## WHAT YOU WILL DO
Scan the listing beneath this sentence. Report each line with the word "remark".

•••

YW7Cl14O14F3 in P-1
functional: ML-r2SCAN+rVV10
estimated band gap: 2.26 eV

LiIrCu in C2/m, no. 12, (131) slab
functional: ML-r2SCAN+rVV10
surface energy: 1.71 J/m2

Sc2ErGaO6 in P21/c, no. 14, (21-1) slab
functional: ML-r2SCAN meta-GGA
remark: 4f levels left out
ionization energy: 6.50 eV

LaNiO3 in Pbcm, no. 57
functional: ML-r2SCAN meta-GGA
remark: without LO-TO splitting
highest zone-center phonon frequency: 603 cm-1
Compound  Symmetry  Method  Largest atomic moment [μB]
Ce1 Mn1 O3  R-3  ML-DFT-HSE06  4.2
CdNiGeO4  Imma  ML-r²SCAN+U  1.73
Ni2MnSe3  P21/m  ML-r²SCAN+rVV10  3.83
Mo1 Nb1 O6 Sn1  P42nm  ML-r²SCAN+U  1.75
Au2 Ba2 Ni10 Pd1  P6/mmm  ML-DFT-r2SCAN  0.71
Au4 Co12 N3  P4/mmm  ML-DFT-r2SCAN  1.92
Cu1 Rh1 Zr4  Cmcm  ML-DFT-r2SCAN  0.172
ReFe3Al5Si3  P4mm  ML-DFT-r2SCAN  0.56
HfSn/InGaAs2(001) interface
functional: ML-r2SCAN meta-GGA
areal energy density of the interface: 0.11 J/m2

TaSCl (P-3m1) by ML-HSE06+D3 => estimated E_gap 0.65 eV
Ba2ZnSe3 (Pnma) by ML-r2SCAN+rVV10 (remark: without LO-TO splitting) => maximum zone-center phonon frequency (no LO-TO splitting) 216 cm-1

•••

## THE COMPLETED TASK
remark: 4f levels left out
remark: without LO-TO splitting
Ba2ZnSe3 (Pnma) by ML-r2SCAN+rVV10 (remark: without LO-TO splitting) => maximum zone-center phonon frequency (no LO-TO splitting) 216 cm-1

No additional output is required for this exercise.